• _Your assignment_:
Reproduce the whole listing, keeping each word unchanged.

• _Given material_:
Simulation summary

Task: estimate the r²SCAN+rVV10 result for the reaction O-H* + Hf(NEtMe)4 → O-Hf(NEtMe)3* + HNEtMe (first ligand exchange) on hydroxylated wurtzite ZnO(10-10), with 3.0 terminal OH, 3.0 bridging OH and 3.0 H2O per nm² (slab model with a 1.34 nm² lateral cell).
Answer: d(H–N) at the TS (bond formed) 1.38 Å, d(Hf–O) at the TS (bond formed) 2.23 Å, TS bond length of the O–H bond that is cleaved 1.15 Å, TS bond length of the Hf–N bond that is cleaved 2.18 Å and lower bound on ν_imag at the transition state 410 cm^-1

Q: What does transition-state theory on RPBE//r²SCAN+rVV10 give for the etch step (*Si)SiF3 + H2O(g) → *SiH + SiF3(OH)(g) (H2O breaking the last Si-Si back bond; once the site has reacted with 2 HF) on mono-H-terminated Si(100)-(2×1) (one H bonded to each dimer atom) (periodic surface cell, 1.18 nm² in area) (remark: r2SCAN+rVV10 missed its lab check on barriers)?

• _Answer section_:
Simulation summary

Task: estimate the r²SCAN+rVV10 result for the reaction O-H* + Hf(NEtMe)4 → O-Hf(NEtMe)3* + HNEtMe (first ligand exchange) on hydroxylated wurtzite ZnO(10-10), with 3.0 terminal OH, 3.0 bridging OH and 3.0 H2O per nm² (slab model with a 1.34 nm² lateral cell).
Answer: d(H–N) at the TS (bond formed) 1.38 Å, d(Hf–O) at the TS (bond formed) 2.23 Å, TS bond length of the O–H bond that is cleaved 1.15 Å, TS bond length of the Hf–N bond that is cleaved 2.18 Å and lower bound on ν_imag at the transition state 410 cm^-1

Q: What does transition-state theory on RPBE//r²SCAN+rVV10 give for the etch step (*Si)SiF3 + H2O(g) → *SiH + SiF3(OH)(g) (H2O breaking the last Si-Si back bond; once the site has reacted with 2 HF) on mono-H-terminated Si(100)-(2×1) (one H bonded to each dimer atom) (periodic surface cell, 1.18 nm² in area) (remark: r2SCAN+rVV10 missed its lab check on barriers)?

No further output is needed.